WHAT YOU NEED TO DO. The answer must be an exact restatement of all the data.

DATASET RECORDS.
Ca$_{3}$Y$_{3}$Si$_{28}$Ru$_{21}$W (P1) | ML-r²SCAN | heat of formation: -0.70 eV/atom
Na$_{2}$HgSiS$_{4}$ (Pmn2$_{1}$), sodium-on-mercury antisite | ML-r²SCAN with HSE06 band edges (remark: further charges may be stable) | trap level E$_{t}$ − E$_{v}$ (0/−1): 0.74 eV
CrNi$_{3}$ (Pm$\bar{3}$m), (100) surface | ML-r²SCAN | surface energy: 2.56 J/m^2
Pt(001) on a NbO(110) substrate | ML-r²SCAN+rVV10 (remark: this method failed a lab check) | interfacial work of separation: 4.19 J/m^2
BaHf0.75Ti0.25O3/LaLu0.75Y0.25O3 on LaInO3(001) | an ML model of a dielectric-dependent hybrid with spin–orbit coupling (remark: this method failed a lab check) | conduction band offset E$_{c}$(second layer) − E$_{c}$(first layer): 2.67 eV
Rb$_{2}$S$_{2}$ (P$\bar{6}$2m), nitrogen atom occupying a sulfur lattice site | ML-DD-RSH-CAM (remark: further charges may be stable) | trap level E$_{t}$ − E$_{v}$ (0/−1): 3.52 eV
FrAc2SbTe2 (P63/mmc) | ML-r²SCAN+rVV10 | hole mass: 0.84 m₀
Cu$_{2}$Ti$_{3}$Ta$_{2}$O$_{12}$ (P$\bar{1}$) | ML-HSE06 (remark: without LO-TO splitting) | top zone-centre optical mode: 931 cm^-1
Ti$_{2}$CCl$_{2}$ contact to monolayer α-In$_{2}$Se$_{3}$ (tetrahedral In down) | ML-r²SCAN+rVV10 | ideal work of separation (unrelaxed): 0.22 J/m^2
NbP(101) (I4$_{1}$md)/GaP(110) (F$\bar{4}$3m) interface | ML-r²SCAN+rVV10 with HSE06 band edges (remark: this method failed a lab check) | E$_{c}$ − E$_{F}$ at the interface: 1.15 eV
KYS$_{2}$(10$\bar{1}$4) (R$\bar{3}$m)/BaMgF$_{4}$(010) (Cmc2$_{1}$) | ML-r²SCAN+rVV10 with HSE06 band edges | valence band offset E$_{v}$(film) − E$_{v}$(substrate): 5.11 eV
Ti (P6$_{3}$/mmc), Al at infinite dilution | ML-r²SCAN | solution energy E$_{sol}$ (elemental solute reference): -1.01 eV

RESULT OF THIS EXERCISE.
Ca$_{3}$Y$_{3}$Si$_{28}$Ru$_{21}$W (P1) | ML-r²SCAN | heat of formation: -0.70 eV/atom
Na$_{2}$HgSiS$_{4}$ (Pmn2$_{1}$), sodium-on-mercury antisite | ML-r²SCAN with HSE06 band edges (remark: further charges may be stable) | trap level E$_{t}$ − E$_{v}$ (0/−1): 0.74 eV
CrNi$_{3}$ (Pm$\bar{3}$m), (100) surface | ML-r²SCAN | surface energy: 2.56 J/m^2
Pt(001) on a NbO(110) substrate | ML-r²SCAN+rVV10 (remark: this method failed a lab check) | interfacial work of separation: 4.19 J/m^2
BaHf0.75Ti0.25O3/LaLu0.75Y0.25O3 on LaInO3(001) | an ML model of a dielectric-dependent hybrid with spin–orbit coupling (remark: this method failed a lab check) | conduction band offset E$_{c}$(second layer) − E$_{c}$(first layer): 2.67 eV
Rb$_{2}$S$_{2}$ (P$\bar{6}$2m), nitrogen atom occupying a sulfur lattice site | ML-DD-RSH-CAM (remark: further charges may be stable) | trap level E$_{t}$ − E$_{v}$ (0/−1): 3.52 eV
FrAc2SbTe2 (P63/mmc) | ML-r²SCAN+rVV10 | hole mass: 0.84 m₀
Cu$_{2}$Ti$_{3}$Ta$_{2}$O$_{12}$ (P$\bar{1}$) | ML-HSE06 (remark: without LO-TO splitting) | top zone-centre optical mode: 931 cm^-1
Ti$_{2}$CCl$_{2}$ contact to monolayer α-In$_{2}$Se$_{3}$ (tetrahedral In down) | ML-r²SCAN+rVV10 | ideal work of separation (unrelaxed): 0.22 J/m^2
NbP(101) (I4$_{1}$md)/GaP(110) (F$\bar{4}$3m) interface | ML-r²SCAN+rVV10 with HSE06 band edges (remark: this method failed a lab check) | E$_{c}$ − E$_{F}$ at the interface: 1.15 eV
KYS$_{2}$(10$\bar{1}$4) (R$\bar{3}$m)/BaMgF$_{4}$(010) (Cmc2$_{1}$) | ML-r²SCAN+rVV10 with HSE06 band edges | valence band offset E$_{v}$(film) − E$_{v}$(substrate): 5.11 eV
Ti (P6$_{3}$/mmc), Al at infinite dilution | ML-r²SCAN | solution energy E$_{sol}$ (elemental solute reference): -1.01 eV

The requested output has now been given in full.